*WORK ITEM*. Word for word, retype the lines from the one containing "estimated Tauc band gap: 4.70 eV" to the last line of the data below, both ends included.

Records contained in a dataset

## 1L arsenene in contact with Au(110)
ML-r2SCAN+rVV10 with HSE06 band edges results
remark: this method failed a lab check
n-type barrier height: 0.65 eV

## 1L MoS2 in contact with As(0001)
ML-r2SCAN+rVV10 results
rigid work of separation: 0.28 J m⁻²

## CsKNi2F6 (Fdd2), (100) surface
ML-r2SCAN+U+rVV10 results
surface energy per unit area: 0.55 J m⁻²

## amorphous WSiHfOx (W:Si:Hf = 60:34:6)
ML-r2SCAN with HSE06's shift results
remark: a learned potential made the glass; this method failed a lab check
estimated Tauc band gap: 4.21 eV

## Ca16In5Si7Rh21Au3 (Pmmn)
ML-PBEsol results
electrical resistivity at 300 K: 42.2 uOhm cm

## Ta2Ir2CuSb (I-42d)
ML-r2SCAN results
K_0: 217 GPa

## Ca2GdYO5 (P-31m)
ML-r2SCAN results
formation energy per atom: -3.45 eV per atom

## CuAg2C6N15 (Im-3m)
ML-r2SCAN results
remark: without LO-TO splitting
highest Γ-point phonon frequency: 2289 cm⁻¹

## Ga(010) on KBr(001)
ML-r2SCAN+rVV10 with HSE06 band edges results
n-type barrier height: 3.09 eV

## Ru2SiO7 (P2221)
ML-r2SCAN+rVV10 results
formation energy per atom: -1.57 eV per atom

## Ca2GeSe3 (Cm), interstitial Ca (Ca_{i}), optimal growth conditions for forming the defect
ML-r2SCAN+rVV10 with HSE06 band edges results
remark: further charges may be stable
E_form (E_F at midgap): 3.16 eV

## α-chromium, single tungsten impurity atom
ML-r2SCAN results
enthalpy of solution from the pure element: 0.78 eV

## ZrCoBi (F-43m), Bi-site C (C_{Bi})
ML-HSE06 results
remark: further charges may be stable
(0/1-) charge transition level above the VBM: 0.52 eV

## amorphous La52Ge6Se42
ML-r2SCAN results
remark: a learned potential made the glass
static dielectric constant: 23.3

## calcium selenide (CaSe) (Fm-3m)
ML-r2SCAN+rVV10 results
remark: without LO-TO splitting
highest Γ-point phonon frequency: 190 cm⁻¹

## Ga2ScO3N (R3m), (10-17) slab
ML-r2SCAN results
surface energy per unit area: 1.44 J m⁻²

## Zn2Ni2Ga (P4/mbm), (201) slab
ML-r2SCAN results
WF: 4.60 eV

## CdBe3Te4 (P-43m)
ML-r2SCAN+rVV10 results
average linear thermal expansivity at room temperature: 8.2 ×10⁻⁶ K⁻¹

## amorphous Al59Si30Y11 oxynitride with 45% N
ML-r2SCAN with HSE06's shift results
remark: a learned potential made the glass; this method failed a lab check
estimated Tauc band gap: 4.70 eV

## K2SeS4 (C2/c)
ML-r2SCAN results
G-modulus: 7.7 GPa

## Fm-3m Li2Se(110) on Pbca PdSe2(001)
ML-r2SCAN+rVV10 with HSE06 band edges results
E_v(Li2Se) - E_v(PdSe2): -0.80 eV

## Ti2Al (I4/mcm)
ML-r2SCAN, quasi-harmonic to first order results
r²SCAN orientation-averaged coefficient of linear thermal expansion at room temperature: 8.9 ×10⁻⁶ K⁻¹

## YP(100) [Fm-3m]/K2Pt(110) [Fm-3m] interface
ML-r2SCAN+rVV10 with HSE06 band edges results
remark: this method failed a lab check
n-type barrier height: 0.55 eV

## Au(111) [Fm-3m]/Cu3TaSe4(110) [P-43m] interface
ML-r2SCAN+rVV10 with HSE06 band edges results
remark: this method failed a lab check
n-type barrier height: 1.44 eV

## Ba6HfO8 (Fm-3m)
ML-r2SCAN results
average LTC at room temperature excluding isotope scattering, from r2SCAN Boltzmann transport calculations: 1.79 W/m-K

## 1L WSi2N4 in contact with NbSe2
ML-r2SCAN+rVV10 with HSE06 band edges results
remark: this method failed a lab check
n-type barrier height: 2.36 eV

## junction between CdSe and Al0.3125Ga0.6875Sb, strained to AlAs (001)
ML-HSE06 with spin–orbit coupling results
remark: this method failed a lab check
E_c(Al0.3125Ga0.6875Sb) - E_c(CdSe): 0.83 eV

## BaBi2O4 (C2/m), Bi-site Ni (Ni_{Bi})
ML-HSE06 results
remark: further charges may be stable
(1+/0) charge transition level above the VBM: 0.53 eV

## C2/m NbSb2(10-1) on Cmce Ba5Sb4(201)
ML-r2SCAN+rVV10 with HSE06 band edges results
remark: this method failed a lab check
n-type barrier height: 0.45 eV

## La14Nb3Co7N16 (P2/m), (014) slab
an ML model of the study of adsorption in HSE06+D4 (starting from r2SCAN's structures) results
adsorption energy of fluorine from HSE06 with the D4 dispersion correction: -2.77 eV

## Ca2Co(OH)6 (P21/c)
ML-r2SCAN+U results
electron band mass: 14.6 m0

## monolayer MoSi2N4 on Td-MoTe2
ML-r2SCAN+rVV10 with HSE06 band edges results
remark: this method failed a lab check
n-type barrier height: 1.03 eV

*EXERCISE RESULT*.
estimated Tauc band gap: 4.70 eV

## K2SeS4 (C2/c)
ML-r2SCAN results
G-modulus: 7.7 GPa

## Fm-3m Li2Se(110) on Pbca PdSe2(001)
ML-r2SCAN+rVV10 with HSE06 band edges results
E_v(Li2Se) - E_v(PdSe2): -0.80 eV

## Ti2Al (I4/mcm)
ML-r2SCAN, quasi-harmonic to first order results
r²SCAN orientation-averaged coefficient of linear thermal expansion at room temperature: 8.9 ×10⁻⁶ K⁻¹

## YP(100) [Fm-3m]/K2Pt(110) [Fm-3m] interface
ML-r2SCAN+rVV10 with HSE06 band edges results
remark: this method failed a lab check
n-type barrier height: 0.55 eV

## Au(111) [Fm-3m]/Cu3TaSe4(110) [P-43m] interface
ML-r2SCAN+rVV10 with HSE06 band edges results
remark: this method failed a lab check
n-type barrier height: 1.44 eV

## Ba6HfO8 (Fm-3m)
ML-r2SCAN results
average LTC at room temperature excluding isotope scattering, from r2SCAN Boltzmann transport calculations: 1.79 W/m-K

## 1L WSi2N4 in contact with NbSe2
ML-r2SCAN+rVV10 with HSE06 band edges results
remark: this method failed a lab check
n-type barrier height: 2.36 eV

## junction between CdSe and Al0.3125Ga0.6875Sb, strained to AlAs (001)
ML-HSE06 with spin–orbit coupling results
remark: this method failed a lab check
E_c(Al0.3125Ga0.6875Sb) - E_c(CdSe): 0.83 eV

## BaBi2O4 (C2/m), Bi-site Ni (Ni_{Bi})
ML-HSE06 results
remark: further charges may be stable
(1+/0) charge transition level above the VBM: 0.53 eV

## C2/m NbSb2(10-1) on Cmce Ba5Sb4(201)
ML-r2SCAN+rVV10 with HSE06 band edges results
remark: this method failed a lab check
n-type barrier height: 0.45 eV

## La14Nb3Co7N16 (P2/m), (014) slab
an ML model of the study of adsorption in HSE06+D4 (starting from r2SCAN's structures) results
adsorption energy of fluorine from HSE06 with the D4 dispersion correction: -2.77 eV

## Ca2Co(OH)6 (P21/c)
ML-r2SCAN+U results
electron band mass: 14.6 m0

## monolayer MoSi2N4 on Td-MoTe2
ML-r2SCAN+rVV10 with HSE06 band edges results
remark: this method failed a lab check
n-type barrier height: 1.03 eV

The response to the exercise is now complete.